*TASK GOAL*
Write each entry out once more, please, precisely as shown.

*GIVEN ENTRIES*
| crystal | theory | energy per unit interface area [J m⁻²] |
|---|---|---|
| AuIn<sub>2</sub>/BAs(110) interface | ML-r2SCAN meta-GGA | 1.3 |
| ZrGa<sub>2</sub>/AlGaN<sub>2</sub>(0001) interface | ML-r2SCAN meta-GGA | 1.2 |
| ZrNi2Ga on InAlAs2(001) | ML-r2SCAN meta-GGA | 0.3 |
| YGa<sub>6</sub>/AlSb(001) interface | ML-r2SCAN meta-GGA | 0.1 |
| Er3Si5 on CdS(10-10) | ML-r2SCAN meta-GGA | -1.0 |
| MoNi<sub>3</sub>/4H-SiC(0001) interface | ML-r2SCAN meta-GGA | 1.4 |
| MoPt<sub>2</sub>Si<sub>3</sub>/c-BN(001) interface | ML-r2SCAN meta-GGA | 3.5 |
| PdCu/6H-SiC(0001) interface | ML-r2SCAN meta-GGA | 0.9 |
| YRh2 on AlGaSb2(001) | ML-r2SCAN meta-GGA | 0.2 |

*EXERCISE ANSWER*
| crystal | theory | energy per unit interface area [J m⁻²] |
|---|---|---|
| AuIn<sub>2</sub>/BAs(110) interface | ML-r2SCAN meta-GGA | 1.3 |
| ZrGa<sub>2</sub>/AlGaN<sub>2</sub>(0001) interface | ML-r2SCAN meta-GGA | 1.2 |
| ZrNi2Ga on InAlAs2(001) | ML-r2SCAN meta-GGA | 0.3 |
| YGa<sub>6</sub>/AlSb(001) interface | ML-r2SCAN meta-GGA | 0.1 |
| Er3Si5 on CdS(10-10) | ML-r2SCAN meta-GGA | -1.0 |
| MoNi<sub>3</sub>/4H-SiC(0001) interface | ML-r2SCAN meta-GGA | 1.4 |
| MoPt<sub>2</sub>Si<sub>3</sub>/c-BN(001) interface | ML-r2SCAN meta-GGA | 3.5 |
| PdCu/6H-SiC(0001) interface | ML-r2SCAN meta-GGA | 0.9 |
| YRh2 on AlGaSb2(001) | ML-r2SCAN meta-GGA | 0.2 |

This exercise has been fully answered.